INSTRUCTIONS TO FOLLOW
Give back only the lines in the records below from the one with "ML-HSE06 | 1.59 |" to the one with "ML-HSE06 | 1.55 |", both inclusive, word for word.
━━━━━ AVAILABLE DATA
| crystal | space group | method | estimated band gap [eV] |
|---|---|---|---|
| GaAsTe2 | R-3m | ML-HSE06 | 0.00 |
| Cs4Zn6S5 | P31m | ML-HSE06 | 1.69 |
| monoclinic titanium(III) oxyfluoride (TiOF) | #14 | ML-HSE06 | 1.72 |
| hexagonal SrFe4O7 | #176 | ML-HSE06 | 3.43 |
| monoclinic HfV6Rh | #6 | ML-HSE06 | 0.00 |
| triclinic Ge14H11NO2 | #2 | ML-HSE06 | 1.59 |
| Rb6Re3SeI13 | R-3c | ML-HSE06 | 2.10 |
| triclinic InCuAsP2O10 | #1 | ML-G0W0 with spin-orbit coupling | 3.65 |
| CaMg3GaAg6F21 | I4mm | ML-HSE06 | 0.07 |
| orthorhombic magnesium indate (MgIn2O4) | #62 | ML-G0W0@HSE06 with spin-orbit coupling | 4.02 |
| ZnGa2TiO6 | C2/m | ML-HSE06 | 4.21 |
| tetragonal KHgSbTe4S5 | #109 | ML-HSE06 | 1.49 |
| cubic tricalcium diphosphide (Ca3P2) | #206 | ML-HSE06 | 2.38 |
| orthorhombic Gd4Zr3Te6Se6 | #43 | ML-GW (G0W0@HSE06) | 1.47 |
| monoclinic TlKIn2Br4 | #10 | ML-HSE06 | 2.31 |
| Na2LiAlH6 | P-3m1 | ML-HSE06 | 3.62 |
| hexagonal Zr3Nb9Ni8C4 | #191 | ML-HSE06 | 0.00 |
| BiCu3O4 | P1 | ML-HSE06 | 1.55 |
| orthorhombic CsZnScS3 | #63 | ML-HSE06 | 3.19 |
| monoclinic Ca2Cr4Al3N3 | #15 | ML-HSE06 | 0.00 |
| monoclinic RbLaTi2O6 | #15 | ML-HSE06 | 5.65 |
| cubic Cs15Rb5O8 | #216 | ML-HSE06 | 0.00 |
| orthorhombic Y2Zn2Se5 | #74 | ML-HSE06 | 1.54 |
| monoclinic SrPtSiO5 | #15 | ML-HSE06 | 1.82 |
━━━━━━━━━━
TASK RESULT
| triclinic Ge14H11NO2 | #2 | ML-HSE06 | 1.59 |
| Rb6Re3SeI13 | R-3c | ML-HSE06 | 2.10 |
| triclinic InCuAsP2O10 | #1 | ML-G0W0 with spin-orbit coupling | 3.65 |
| CaMg3GaAg6F21 | I4mm | ML-HSE06 | 0.07 |
| orthorhombic magnesium indate (MgIn2O4) | #62 | ML-G0W0@HSE06 with spin-orbit coupling | 4.02 |
| ZnGa2TiO6 | C2/m | ML-HSE06 | 4.21 |
| tetragonal KHgSbTe4S5 | #109 | ML-HSE06 | 1.49 |
| cubic tricalcium diphosphide (Ca3P2) | #206 | ML-HSE06 | 2.38 |
| orthorhombic Gd4Zr3Te6Se6 | #43 | ML-GW (G0W0@HSE06) | 1.47 |
| monoclinic TlKIn2Br4 | #10 | ML-HSE06 | 2.31 |
| Na2LiAlH6 | P-3m1 | ML-HSE06 | 3.62 |
| hexagonal Zr3Nb9Ni8C4 | #191 | ML-HSE06 | 0.00 |
| BiCu3O4 | P1 | ML-HSE06 | 1.55 |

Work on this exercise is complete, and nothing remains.